* **WHAT THIS TASK INVOLVES**:
Would you please copy every line from the records that contains the word "increase"?

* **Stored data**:
***

## an isolated pair of neutral Ne and Lu atoms, lowest electronic state found, relative to the separate atoms
scalar-relativistic ωB97M-V results
remark: not checked against measurements
interatomic potential at 0.25 Å: 6807.8 eV
interatomic potential at 0.3 Å: 4397.1 eV
interatomic potential at 0.35 Å: 2915.1 eV
interatomic potential at 0.4 Å: 2001.5 eV
interatomic potential at 0.45 Å: 1421.1 eV
interatomic potential at 0.5 Å: 1033.4 eV

## gaseous Rh(PF3), name: (trifluorophosphine)rhodium
ωB97X-D3(BJ) results
Rh–P distance: 2.097 Å

## a regular O atom near the interface of amorphous HfO2 on amorphous In3GaZn2O8, 2.1 Å into the amorphous HfO2 from interface 2, total charge +1, reaction: O-H → H on another O, sought towards the channel's middle
r2SCAN meta-GGA results
remark: one path at one site in one model; not checked against measurements
back-reaction barrier, Eb,rev: 0.47 eV

## the reaction Mo(cyclo[CCHCHCHCH])(CO)2(NO)* → Mo(CO)2(NO)* + cyclo[CCHCHCHCH]* on Mo(111)
optB88-vdW//rev-vdW-DF2 results
remark: the same calculation in rev-vdW-DF2 missed its lab check; the barrier may be far too high, as the path may not begin at the reactant's lowest pose; no saddle was found on the path
activation energy along the proposed path, from the adsorbed reactant: 0.42 eV

## gas-phase dissociative electron attachment e⁻ + IrH(chd) → Ir(chd) + H⁻, chd: 1,3-cyclohexadiene
r²SCAN-D4//ωB97X-D3(BJ) results
remark: not checked against measurements
reaction threshold energy from thermochemistry at 0 K: 3.04 eV

## gas-phase dissociative electron attachment e⁻ + SiH3Ph → SiH2Ph + H⁻
ωB97M-V//ωB97X-D3(BJ) results
remark: not checked against measurements
reaction threshold energy from thermochemistry at 0 K: 3.10 eV

## a 6-atom Rh cluster on a free monolayer of MoS2, with one top S in 16 missing, lowest flat-lying form
r²SCAN+rVV10 results
d_min(Rh-Rh) in the cluster: 2.45 Å
shortest bond length to surface S: 2.15 Å
net Bader charge of the cluster: 0.54 e
cluster-projected net spin moment, Hirshfeld scheme: 2.9 Bohr magnetons
adhesion energy of the cluster to the support, without cluster relaxation energy (positive = attractive): 11.99 eV

## amorphous In-Ga-Zn-O (In:Ga:Zn = 2:1:1), O atom (of a hydroxyl; neighbours In at 2.18 Å (which has 5 O), In at 2.28 Å (6 O), In at 2.38 Å (5 O); H at 0.977 Å; 0.98 Å from the defect) at interstitial H (charge +1; as a hydroxyl; nearest metals In at 2.6 Å, Ga at 2.6 Å, In at 2.7 Å, Ga at 2.8 Å and In at 2.8 Å)
r2SCAN meta-GGA results
remark: not checked against measurements; a learned potential made the glass; without the cell's charged background, about 0.2 eV higher per unit of positive charge; with the core hole its sign may differ
initial-state ΔBE(O 1s) vs. the O mean in the defect-free film: 1.18 eV
initial-state O 1s core-level binding energy shift relative to the same atom in the defect-free structure: 1.62 eV

## fluorinated monoclinic ZrO2(-111), with 18.0 F per nm², reaction Zr* + 4 F* + 4 HBr(g) → Zr vacancy + ZrBr4(g) + 4 HF(g) at a top Zr atom (originally bonded to already come out onto the surface, 6.4 Å from its site, and has 6 F), in a rebuilt form of the surface, 1.33 nm² cell
HSE06-D3(BJ)//r²SCAN+rVV10 results
remark: r2SCAN+rVV10 missed its lab check on which materials etch; the surface has many rebuilt forms, and lower ones may exist; the surface is metastable, as it has a lower form
overall reaction energy per atom removed: 2.86 eV

## amorphous TiO2 with 4.1 OH/nm², reaction MoCl5 → MoCl4* + Cl* (with one of the surface's O pulled off it and onto the Mo), 1.46 nm² cell, gas at 10 Pa
transition-state theory on optB88-vdW//r²SCAN+rVV10 results
remark: r2SCAN+rVV10 missed its lab check on sticking probabilities; a higher saddle may lie on the way; one patch of a glass that a learned potential made; other bonds change too
log10(k_−1/s⁻¹) for the reverse step at 250 °C: 5.8

## polar orthorhombic (Pca2_1) HfO2, Y on 12.5% of cation sites, Ti on 6.25% of cation sites, compensating O vacancies on 3.12% of O sites, stress-free, one quasi-random Hf26Y4Ti2O62 cell
r²SCAN+rVV10 results
remark: the polar phase is strongly distorted
V/N_cation: 33.48 Å3
mean displacement of the anions along the polar axis from the cubic fluorite positions: 0.213 Å

## single Pd atom adsorbed on Ni(111)
RPBE results
nearest-neighbour distance to Ni at the saddle point for the most facile hop: 2.43 Å
height above the topmost atom of the clean surface at the saddle point of the lowest-barrier hop: 1.99 Å
Bader charge at the saddle point of the lowest-barrier hop: -0.14 e
magnitude of the adatom's Hirshfeld magnetic moment (spin only) at the easiest hop's transition state: 0.21 Bohr magnetons

## tetragonal (P42/nmc) ZrO2 with Ce on 6.25% of the cation sites, clamped to the polar phase's (111) plane at +1% biaxial strain, in its own lowest orientation, one quasi-random Zr30Ce2O64 cell
DFT-LDA results
remark: the same calculation in r2SCAN+rVV10 missed its lab check
mean static relative permittivity at constant strain: 43.3
strain-clamped static relative permittivity normal to the film, c axis at about 55° to the normal: 34.8
lowest eigenvalue of the clamped static dielectric tensor: 21.0
intermediate principal static κ at fixed strain: 45.7
maximum principal value of the clamped static dielectric tensor (constant strain): 63.2

## coincidence interface of IrAl(110) with O-terminated α-quartz SiO2(0001), matched at 10:6 surface cells, rotated by 0°, SiO2 strained by 1.4% and -0.6%
r²SCAN+rVV10 results
remark: the same calculation in r2SCAN missed its lab check; an idealized interface; a lower structure may exist; the partner has distorted; the bare oxygen-rich face may have a lower form
adhesion energy: 5.55 J m-2
W_sep (each side retains its interfacial atoms): 6.69 J m-2

## amorphous Al2O3 with 7.2 OH per nm², reaction O-H* + APTES → O-Si(OEt)2(C3H8N)* + EtOH (APTES = (3-aminopropyl)triethoxysilane), 1.11 nm² cell, gas at 10 Pa
transition-state theory on r²SCAN+rVV10 results
remark: not checked against measurements; one patch of a glass that a learned potential made; the slab has a lower form
Ea,des of the gaseous product at 250 °C (Arrhenius): 0.90 eV
log10(ν_des / s⁻¹) of the gaseous product at 250 °C: 17.2
log10 k_des (k_des in s⁻¹) for the gaseous product at 250 °C: 8.5

## InGaZnO4 (space group P2/m), vacancy of Ga, Ga and Zn ordered in rows, charge 0, spin 1/2, about C1 symmetry, nucleus: O with 1 Zn at 1.99 Å and 3 In at 2.15 to 2.18 Å, 2.8 Å from the atom with the most spin
r²SCAN on HSE06 geometries results
remark: the state is in doubt
¹⁷O CQ: -0.99 MHz
atomic spin population (Voronoi partitioning): 0.023 electrons

## alpha-AlF3 (01-12), 5-fold coordinated site, reaction Al* + 3 F* + HCl(g) → Al vacancy + AlF2Cl(g) + HF(g) at a top Al atom (originally bonded to 5 F), 1.92 nm² cell
RPBE//r²SCAN+rVV10 results
remark: r2SCAN+rVV10 missed its lab check on which materials etch
overall reaction energy per atom removed: 3.43 eV

## amorphous HfO2 with 6.7 OH per nm², reaction [C4H9S]* + HfI4 → I* + [C4H9S]HfI3 at a full inhibitor layer of butanethiol (bound by BuSH + OH* → C4H9S* + H2O; 3.3 per nm²), 1.19 nm² cell
optB88-vdW//r²SCAN+rVV10 results
remark: not checked against measurements; from a constrained structure, not a true saddle; one patch of a glass that a learned potential made
transition-state level, with the zero of energy at the separated reactants: -0.66 eV
activation energy Ea referenced to the adsorbed state: 0.59 eV

## Al/Rh-terminated RhAl(110) with adsorbed AlF2I
detailed balance with unit sticking on r²SCAN+rVV10//rev-vdW-DF2 results
remark: the same calculation in rev-vdW-DF2 missed its lab check on binding energies; a pose with a barely broken bond is lower; some starts fell apart, so it may be short-lived
desorption rate constant at 200 °C, log10(k/s⁻¹): -6.0
desorption rate constant at 300 °C, log10(k/s⁻¹): -1.9
desorption rate constant at 400 °C, log10(k/s⁻¹): 0.9

## cubic CoSi (cobalt monosilicide) (space group No. 198), diffusion of interstitial F
RPBE + harmonic transition-state theory on rescaled r²SCAN geometries and vibrations results
remark: not checked against measurements; most of the impurity would be trapped at vacancies, so a measured diffusivity would be lower
log10 of the diffusion coefficient in m²/s at 100 °C: -13.3
log10 of the diffusion coefficient in m²/s at 400 °C: -10.2
log10 of the diffusion coefficient in m²/s at 800 °C: -8.7
diffusion Ea (local Arrhenius slope, 400 °C): 0.52 eV
log₁₀[D₀/(m² s⁻¹)] at 400 °C: -6.3

## otherwise H-terminated Ge(110), band of the scissor of AsH2 bonded to Ge (one mode per cell) at the reacting site after the step AsH3(g) → AsH2* + H* (at two bonded surface atoms (bare Ge and bare Ge)), 1.4 nm² cell
rev-vdW-DF2 results
remark: the product may have lower forms
harmonic wavenumber: 941 cm⁻¹

## bilayer SnSe2 in antiparallel alignment as it slides from the AbC AcB to the AbC BaC configuration, under a vertical pressure of 2 GPa, sites lettered from the bottom, anions in capitals
HSE06-D3(BJ) on r²SCAN+rVV10 geometries results
remark: not checked against measurements
change in electrostatic potential difference across the slab (vacuum above minus vacuum below): -64.0 mV
half the magnitude of the change in 2D out-of-plane polarization on switching: 0.283 pC/m

## La on Si's site in a stack of amorphous SiO2 between Ru(0001) electrodes with 1.1 more O per nm², 9.6 Å from the electrode's outer plane at interface 1, in the amorphous SiO2, at a site bonded to 4 O, 10.5×10¹³ per cm²
HSE06 hybrid DFT results
remark: one site in one model; a lone defect's would differ; includes a false magnetism of the electrode; far spins add noise; a hybrid's energy for a metal is a doubtful reference; not checked against measurements
formation energy at the electrode's Fermi level (against double hcp La and Si): 2.06 eV

## cubic IrAl (space group No. 221)
PBEsol on rescaled r²SCAN geometries results
remark: not checked against measurements
bulk ballistic G/A along [1-10] (T = 300 K): 0.321 ×10¹⁵ S/m²

## water-induced Si-C bond scission in the Si(OH)3-CH2SiH3 cluster model of SiC or SiCO in aqueous solution, 4 further explicit waters, in pure water, associative path
PBE0-D3(BJ)/SMD//B3LYP-D4 results
remark: this method missed its lab check
Gibbs energy of activation at 25 °C taken as the largest increase from the reactants or any preceding minimum: 171.9 kJ/mol
log10 of the Eyring rate constant per bond (s⁻¹) in pure water at 25 °C: -17.3

## gas-phase ligand exchange between ScCl3 and Si2H6 to form ScHCl2 and SiH3SiH2Cl
CCSD(T)//ωB97X-D3(BJ) results
remark: not checked against measurements
enthalpy change from reactants to products at 298 K: 140.8 kJ/mol

## Si(111) terminated with one H per outermost Si atom, etch step I2(g) → I (on its neighbour I) + I (on the site's own Ge), with the surface's Ge-I parted, which frees I2 (the first reaction of I2 near the Ge-Si back bond of (*Si)GeI3), 1.15 nm² cell
transition-state theory on RPBE//r²SCAN+rVV10 results
remark: r2SCAN+rVV10 missed its lab check on barriers; another bond may react more easily
common logarithm of the reaction frequency per free site in s⁻¹ at 25 °C, gas supplied at 1 Torr: -15.8
common logarithm of the reaction frequency per free site in s⁻¹ at 250 °C, gas supplied at 1 Torr: -8.1
common logarithm of the reaction frequency per free site in s⁻¹ at 600 °C, gas supplied at 1 Torr: -3.9

## bixbyite In2O3 (space group Ia-3), P on O's site, net spin 1 μB at charge +2 and 0 μB at charge +1
DD-r²SCAN results
remark: it has rearranged away from the named sites; one charge is never the lowest (negative U); the host also self-traps holes; such values missed their lab check
vertical emission energy for radiative hole capture at charge state +1: 1.20 eV
vertical excitation energy from the VBM to the defect level, initial charge state +2: 2.97 eV

## aqueous oxidation of the Si-H bond of Si(SiH3)(CH3)(OH)-H (a cluster model of silicon with carbon) by HO2⁻, 3 further explicit waters, etchant at 1 mol/L, multistep oxidation
DLPNO-CCSD(T)/CBS//B3LYP-D4 plus ωB97M-V/SMD solvation results
remark: this method missed its lab check
Gibbs energy of activation at 25 °C taken as the largest increase from the reactants or any preceding minimum: 53.8 kJ/mol
common logarithm of the transition-state theory (TST) rate per bond per second in 1 molar etchant at 25 °C: 3.4

## O dangling bond with a single Si back neighbor near the interface of an amorphous SiO2 film on monolayer MoS2, 1.5 Å into the amorphous SiO2 from interface 1
HSE06+D3(BJ) results
remark: one site in one model
net magnetic moment (spin only) in charge state -1: 0.00 Bohr magnetons
closest-neighbor bond length of the O atom, to H, charge state -1: 1.381 Å
IAO-based partial atomic charge on O at total charge -1: -0.98 e

## polar Pca2₁ HfO2 with cation-site fractions of 6.25% Si and 6.25% Ce, stress-free, one quasi-random Hf28Si2Ce2O64 cell
r²SCAN+rVV10 results
remark: not checked against measurements
a-axis lattice constant: 5.280 Å
unit-cell dimension along the b axis: 5.041 Å
unit-cell edge c: 5.053 Å

## beta-silicon nitride (space group No. 176), P_Si–B_Si, charge 0, C1 symmetry, local vibrational mode: the 2nd highest of 6, mostly of atoms other than the defect's P and B, in a phonon gap
HSE06 at r²SCAN's lattice results
remark: its lab check passed, but had no case like this
harmonic wavenumber: 824 cm⁻¹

***

* **TASK RESPONSE**:
Gibbs energy of activation at 25 °C taken as the largest increase from the reactants or any preceding minimum: 171.9 kJ/mol
Gibbs energy of activation at 25 °C taken as the largest increase from the reactants or any preceding minimum: 53.8 kJ/mol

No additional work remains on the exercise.